Aim of the exercise
Return all lines from the listing below in which "structures" appears.

Entries supplied
━━━━

Relaxed structures from a DFT study of the 180° domain wall on (21-30) in wurtzite Ga0.870Sc0.130N

They can include metastable forms and reference structures, such as a clean host or a free molecule. Learned potentials proposed many of the starting structures, and made any amorphous part.

The alloy with the wall at one place (Ga94N108Sc14), relaxed in r2SCAN+rVV10:
216
Lattice="10.3967 0 -0.0051 0 8.52 -0.0048 -0.014 3.0235 28.5699" pbc="T T T"
N 2.741 0.208 0.385
N 7.938 0.228 0.377
Ga 9.958 0.238 0.388
Sc 4.84 0.256 0.408
N 0.148 2.024 0.736
Ga 2.143 1.968 0.743
Ga 7.409 2.055 0.75
N 5.446 2.155 0.792
N 7.991 5.705 1.406
Ga 9.985 5.73 1.419
Ga 4.771 5.713 1.527
N 2.811 5.832 1.549
N 0.185 7.546 1.782
Ga 7.375 7.5 1.778
Ga 2.144 7.582 1.819
N 5.445 7.463 1.904
Ga 9.939 2.668 2.446
N 2.842 2.529 2.459
Ga 4.777 2.649 2.512
N 7.986 2.684 2.49
N 0.194 4.463 2.71
Ga 7.322 4.508 2.79
Sc 2.244 4.458 2.893
N 5.339 4.477 2.911
N 8.004 8.154 3.507
Ga 9.956 8.195 3.528
Ga 4.759 8.139 3.593
N 2.804 8.156 3.58
Ga 2.162 1.431 3.909
N 5.403 1.443 3.922
Ga 7.36 1.43 3.867
N 0.206 1.475 3.854
N 7.929 5.172 4.509
Sc 9.993 5.157 4.543
Ga 4.739 5.138 4.675
N 2.778 5.171 4.766
Ga 7.343 6.97 4.918
Ga 2.175 7 5.014
N 5.386 6.951 5.003
N 0.233 7.083 4.972
N 8.029 1.954 5.606
Ga 9.976 2.016 5.619
N 2.782 2.06 5.663
Ga 4.735 2.051 5.666
N 0.211 3.81 5.973
Sc 7.348 3.875 6.003
Ga 2.175 3.876 6.071
N 5.28 3.882 6.052
N 7.991 7.528 6.678
Ga 4.762 7.563 6.744
Ga 9.957 7.609 6.708
N 2.817 7.59 6.754
Ga 7.362 0.82 7.029
N 0.203 0.88 7.072
Ga 2.155 0.868 7.087
N 5.401 0.859 7.072
N 2.744 4.511 7.835
Ga 4.721 4.509 7.807
Sc 10.03 4.512 7.811
N 7.958 4.543 7.858
N 5.372 6.335 8.139
Ga 2.18 6.378 8.136
Ga 7.34 6.363 8.104
N 0.247 6.459 8.108
Ga 9.957 1.441 8.817
N 2.811 1.46 8.831
Ga 4.761 1.461 8.823
N 7.993 1.475 8.75
Ga 2.176 3.258 9.226
N 5.374 3.283 9.193
Ga 7.34 3.259 9.174
N 0.246 3.191 9.25
N 8.024 7.041 9.786
Ga 9.971 6.979 9.834
N 2.791 6.949 9.897
Ga 4.743 6.949 9.892
N 0.217 8.754 10.207
Ga 2.164 8.767 10.223
N 5.392 8.771 10.222
Ga 7.354 8.814 10.16
N 8.021 3.775 10.91
Ga 9.97 3.845 10.919
Ga 4.739 3.895 10.941
N 2.794 3.899 10.953
N 0.165 5.713 11.231
Sc 7.397 5.699 11.243
Ga 2.147 5.717 11.273
N 5.319 5.72 11.292
N 8.021 9.424 11.87
Ga 9.962 9.377 11.91
N 2.798 9.365 11.98
Ga 4.752 9.363 11.985
N 0.249 2.617 12.238
Ga 2.174 2.66 12.319
N 5.375 2.668 12.336
Ga 7.336 2.651 12.329
N 2.772 6.34 13.034
Ga 9.977 6.339 13.003
N 8.049 6.218 13.115
Ga 4.729 6.338 13.054
Ga 2.146 8.15 13.346
N 5.349 8.143 13.36
N 0.121 8.178 13.356
Sc 7.466 8.154 13.39
N 7.91 3.235 14.099
N 2.743 3.295 14.073
Ga 4.758 3.311 14.069
Sc 10.018 3.269 14.063
Ga 2.188 5.116 14.416
N 5.373 5.104 14.424
N 0.229 5.175 14.35
Ga 7.364 5.038 14.456
N 2.21 8.749 15.208
Ga 5.436 8.78 15.206
Ga 0.234 8.77 15.256
N 7.407 8.797 15.324
Ga 2.826 2.021 15.568
N 4.805 2.038 15.555
Ga 8.049 2.03 15.634
N 10.026 2.002 15.681
Sc 0.194 5.718 16.312
N 2.301 5.714 16.274
Ga 5.437 5.722 16.284
N 7.466 5.71 16.311
Ga 2.875 7.53 16.572
N 4.82 7.54 16.557
Ga 8.039 7.561 16.631
N 9.978 7.633 16.656
N 2.215 2.662 17.296
Ga 5.455 2.655 17.274
N 7.398 2.671 17.323
Ga 0.261 2.617 17.385
Ga 2.873 4.472 17.636
N 4.821 4.46 17.619
Ga 8.044 4.447 17.691
N 9.984 4.384 17.772
N 2.24 8.149 18.33
Ga 5.438 8.164 18.305
N 7.374 8.204 18.331
Ga 0.284 8.164 18.392
Ga 2.864 9.967 18.682
N 4.815 9.977 18.684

━━━━

Exercise response
Relaxed structures from a DFT study of the 180° domain wall on (21-30) in wurtzite Ga0.870Sc0.130N
They can include metastable forms and reference structures, such as a clean host or a free molecule. Learned potentials proposed many of the starting structures, and made any amorphous part.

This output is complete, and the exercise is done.